[Exercise goal] Copy out the lines below that hold the word "biaxial".

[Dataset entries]
= = = = = = =

First-principles data

KRb2Cu3As2 (R-3m, no. 166) by hybrid DFT (HSE06) => calculated density 4.153 g/cm^3, mean distance to the closest neighbouring atom 2.815 Å, a 6.068 Å, c lattice constant 20.71 Å, average distance from As to its 3 nearest neighbors 2.351 Å
rhombohedral KClF<sub>2</sub> (R-3m) by DFT (r2SCAN) => calculated density 2.045 g/cm^3, mean distance to the closest neighbouring atom 2.073 Å, a 4.341 Å, ⟨d⟩ from the K site to its 6 NNs 2.672 Å
hexagonal Lu<sub>4</sub>SnN<sub>2</sub>S (P-6m2) by DFT (r2SCAN) => calculated density 10.35 g/cm^3, mean distance to the closest neighbouring atom 2.504 Å, a 3.468 Å, c lattice constant 13.53 Å, ⟨d⟩ from the Lu site to its 3 NNs 2.367 Å
tetragonal SiGeO<sub>4</sub> (I-4m2) by DFT (r2SCAN) => calculated density 4.830 g/cm^3, mean distance to the closest neighbouring atom 1.789 Å, a 3.593 Å, c lattice constant 8.773 Å, ⟨d⟩ from the Si site to its 6 NNs 1.797 Å
tetragonal LaP<sub>2</sub>O<sub>4</sub>I (P4/mmm) by DFT (r2SCAN) => calculated density 5.137 g/cm^3, mean distance to the closest neighbouring atom 2.217 Å, a 3.640 Å, c lattice constant 9.560 Å, ⟨d⟩ from the P site to its 4 NNs 1.959 Å
rhombohedral YTiBr<sub>6</sub> (R3) by r²SCAN+D3(BJ) => calculated density 4.120 g/cm^3, mean distance to the closest neighbouring atom 2.617 Å, a 6.770 Å, c lattice constant 18.77 Å, average distance from Y to its 6 nearest neighbors 2.786 Å, average distance from Ti to its 6 nearest neighbors 2.593 Å
trigonal Ga<sub>6</sub>N<sub>3</sub>PAs<sub>2</sub> (P31m) by DFT (r2SCAN) => calculated density 5.441 g/cm^3, mean distance to the closest neighbouring atom 2.084 Å, a 6.169 Å, c lattice constant 5.937 Å, mean distance between the Ga site and its first-shell neighbors 2.104 Å
monoclinic ScPSe<sub>3</sub> (P2<sub>1</sub>/m) by DFT (PBEsol) => calculated density 4.654 g/cm^3, mean distance to the closest neighbouring atom 2.548 Å, a 6.971 Å, b-axis length 3.732 Å, c lattice constant 8.945 Å, β (conventional cell) 106.4 deg
orthorhombic In<sub>5</sub>N<sub>2</sub>P<sub>2</sub>As (Imm2) by DFT (r2SCAN) => calculated density 5.697 g/cm^3, mean distance to the closest neighbouring atom 2.385 Å, a 3.997 Å, b-axis length 3.999 Å, c lattice constant 26.96 Å, mean distance between the In site and its first-shell neighbors 2.404 Å
monoclinic Sr<sub>2</sub>TiPbO<sub>6</sub> (C2/m) by hybrid DFT (HSE06) => calculated density 6.657 g/cm^3, mean distance to the closest neighbouring atom 2.083 Å, a 9.834 Å, b-axis length 5.698 Å, c lattice constant 5.741 Å, β (conventional cell) 125.3 deg
AgCNS (Cm) by hybrid DFT (HSE06) => calculated density 2.914 g/cm^3, mean distance to the closest neighbouring atom 1.550 Å, average distance from Ag to the nearest atom 2.226 Å; vs expt.: AgCNS (C2/c): density = 3.746 g/cm³
trigonal In<sub>2</sub>GaAl<sub>3</sub>Sb<sub>6</sub> (P3m1) by DFT (r2SCAN) => calculated density 4.927 g/cm^3, mean distance to the closest neighbouring atom 2.698 Å, a 4.434 Å, c lattice constant 21.99 Å, ⟨d⟩ from the Sb site to its 4 NNs 2.728 Å
cubic CaMgAgY (F-43m) by DFT (PBEsol) => calculated density 4.292 g/cm^3, mean distance to the closest neighbouring atom 3.202 Å, a 7.394 Å, ⟨d⟩ from the Y site to its 8 NNs 3.202 Å
HfPt (Pmma) by DFT (r2SCAN) => calculated density 16.96 g/cm^3, mean distance to the closest neighbouring atom 2.807 Å, a 4.527 Å, b-axis length 3.205 Å, c lattice constant 5.041 Å, ⟨d⟩ from the Hf site to its 12 NNs 3.002 Å
KLi2VO4 (I-42m) by hybrid DFT (HSE06) => calculated density 2.774 g/cm^3, mean distance to the closest neighbouring atom 1.910 Å, a 5.299 Å, c lattice constant 7.160 Å, ⟨d⟩ from the Li site to its 4 NNs 2.090 Å
cubic MgY<sub>3</sub>C (Pm-3m), uniaxial strain ∥ [110]: +3% by DFT (r2SCAN) => calculated density 3.982 g/cm^3, mean distance to the closest neighbouring atom 2.704 Å, minimum distance from Y to its nearest neighbors 2.464 Å, longest Y–neighbour distance in the first coordination sphere 2.532 Å, average transverse strain -0.730 %
cubic W<sub>5</sub>Mo<sub>3</sub> (Im-3m) by DFT (r2SCAN) => calculated density 15.86 g/cm^3, mean distance to the closest neighbouring atom 2.738 Å, a 6.323 Å, ⟨d⟩ from the W site to its 8 NNs 2.738 Å
CsNaSeF6 (P312, no. 149) by DFT (r2SCAN) => calculated density 3.182 g/cm^3, mean distance to the closest neighbouring atom 2.105 Å, a 5.765 Å, c lattice constant 6.326 Å, ⟨d⟩ from the Na site to its 6 NNs 2.301 Å
tetragonal In<sub>2</sub>ZnSiTe<sub>4</sub> (I-42m) by DFT (r2SCAN) => calculated density 5.672 g/cm^3, mean distance to the closest neighbouring atom 2.761 Å, a 8.526 Å, c lattice constant 6.713 Å, average distance from In to its 10 nearest neighbors 3.550 Å
tetragonal AgRhCo<sub>4</sub>Al<sub>6</sub> (I4/mmm) by DFT (r2SCAN) => calculated density 6.815 g/cm^3, mean distance to the closest neighbouring atom 2.482 Å, a 3.979 Å, c lattice constant 18.73 Å, average distance from Rh to its 14 nearest neighbors 2.798 Å, average distance from Ag to its 14 nearest neighbors 2.804 Å
Hf2GaC (R-3m) by DFT (r2SCAN) => calculated density 11.29 g/cm^3, mean distance to the closest neighbouring atom 2.429 Å, a 3.277 Å, c lattice constant 20.80 Å, shortest distance between gallium and a neighbouring atom 2.914 Å
Ti6PdPt (Pm-3), +0.75% biaxial strain in the (110) plane by DFT (r2SCAN) => calculated density 7.625 g/cm^3, mean distance to the closest neighbouring atom 2.570 Å, minimum distance from Pt to its nearest neighbors 2.780 Å, longest Pt–neighbour distance in the first coordination sphere 2.834 Å, out-of-plane strain normal to (110) -0.868 %
tetragonal BaRu<sub>2</sub>BP (I4mm) by DFT (r2SCAN) => calculated density 6.725 g/cm^3, mean distance to the closest neighbouring atom 2.417 Å, a 4.038 Å, c lattice constant 11.55 Å, ⟨d⟩ from the Ru site to its 4 NNs 2.203 Å
trigonal Cd<sub>2</sub>Mg<sub>2</sub>STe<sub>3</sub> (P3m1) by DFT (r2SCAN) => calculated density 4.510 g/cm^3, mean distance to the closest neighbouring atom 2.704 Å, a 4.469 Å, c lattice constant 14.65 Å, ⟨d⟩ from the Mg site to its 4 NNs 2.724 Å
Ti4Ta4SiGe3 (Amm2) by DFT (PBEsol) => calculated density 9.700 g/cm^3, mean distance to the closest neighbouring atom 2.608 Å, a 5.314 Å, b-axis length 5.314 Å, c lattice constant 14.08 Å, ⟨d⟩ from the Ti site to its 5 NNs 2.672 Å
trigonal In<sub>4</sub>Al<sub>2</sub>PAs<sub>5</sub> (P3m1) by DFT (r2SCAN) => calculated density 4.876 g/cm^3, mean distance to the closest neighbouring atom 2.536 Å, a 4.178 Å, c lattice constant 20.70 Å, ⟨d⟩ from the As site to its 4 NNs 2.581 Å
TiCr2 (Fd-3m), +1.5% biaxial strain in the (001) plane by DFT (r2SCAN) => calculated density 6.268 g/cm^3, mean distance to the closest neighbouring atom 2.540 Å, minimum distance from Cr to its nearest neighbors 2.411 Å, longest Cr–neighbour distance in the first coordination sphere 2.448 Å, out-of-plane strain normal to (001) -1.642 %
monoclinic LiCdAlS<sub>3</sub> (Cm) by hybrid DFT (HSE06) => calculated density 3.125 g/cm^3, mean distance to the closest neighbouring atom 2.311 Å, a 13.08 Å, b-axis length 3.849 Å, c lattice constant 5.678 Å, β (conventional cell) 115.6 deg
trigonal In<sub>4</sub>P<sub>2</sub>AsSb (P3m1) by DFT (r2SCAN) => calculated density 5.195 g/cm^3, mean distance to the closest neighbouring atom 2.610 Å, a 4.314 Å, c lattice constant 14.23 Å, ⟨d⟩ from the In site to its 4 NNs 2.654 Å
hexagonal V<sub>3</sub>N (P6<sub>3</sub>22) by DFT (PBEsol) => calculated density 6.207 g/cm^3, mean distance to the closest neighbouring atom 1.947 Å, a 4.777 Å, c lattice constant 4.516 Å, ⟨d⟩ from the V site to its 2 NNs 1.947 Å; vs expt.: V3N (hexagonal): density = 5.99 g/cm³
Co5Pt (Cmmm) by DFT (r2SCAN) => calculated density 11.54 g/cm^3, mean distance to the closest neighbouring atom 2.495 Å, a 3.608 Å, b-axis length 10.84 Å, c lattice constant 3.607 Å, ⟨d⟩ from the Co site to its 12 NNs 2.547 Å
Sc2SnSe3S (Cm) by DFT (r2SCAN) => calculated density 4.367 g/cm^3, mean distance to the closest neighbouring atom 2.662 Å, a 15.43 Å, b-axis length 3.900 Å, c lattice constant 6.679 Å, β (conventional cell) 115.4 deg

= = = = = = =

[Response below]
Ti6PdPt (Pm-3), +0.75% biaxial strain in the (110) plane by DFT (r2SCAN) => calculated density 7.625 g/cm^3, mean distance to the closest neighbouring atom 2.570 Å, minimum distance from Pt to its nearest neighbors 2.780 Å, longest Pt–neighbour distance in the first coordination sphere 2.834 Å, out-of-plane strain normal to (110) -0.868 %
TiCr2 (Fd-3m), +1.5% biaxial strain in the (001) plane by DFT (r2SCAN) => calculated density 6.268 g/cm^3, mean distance to the closest neighbouring atom 2.540 Å, minimum distance from Cr to its nearest neighbors 2.411 Å, longest Cr–neighbour distance in the first coordination sphere 2.448 Å, out-of-plane strain normal to (001) -1.642 %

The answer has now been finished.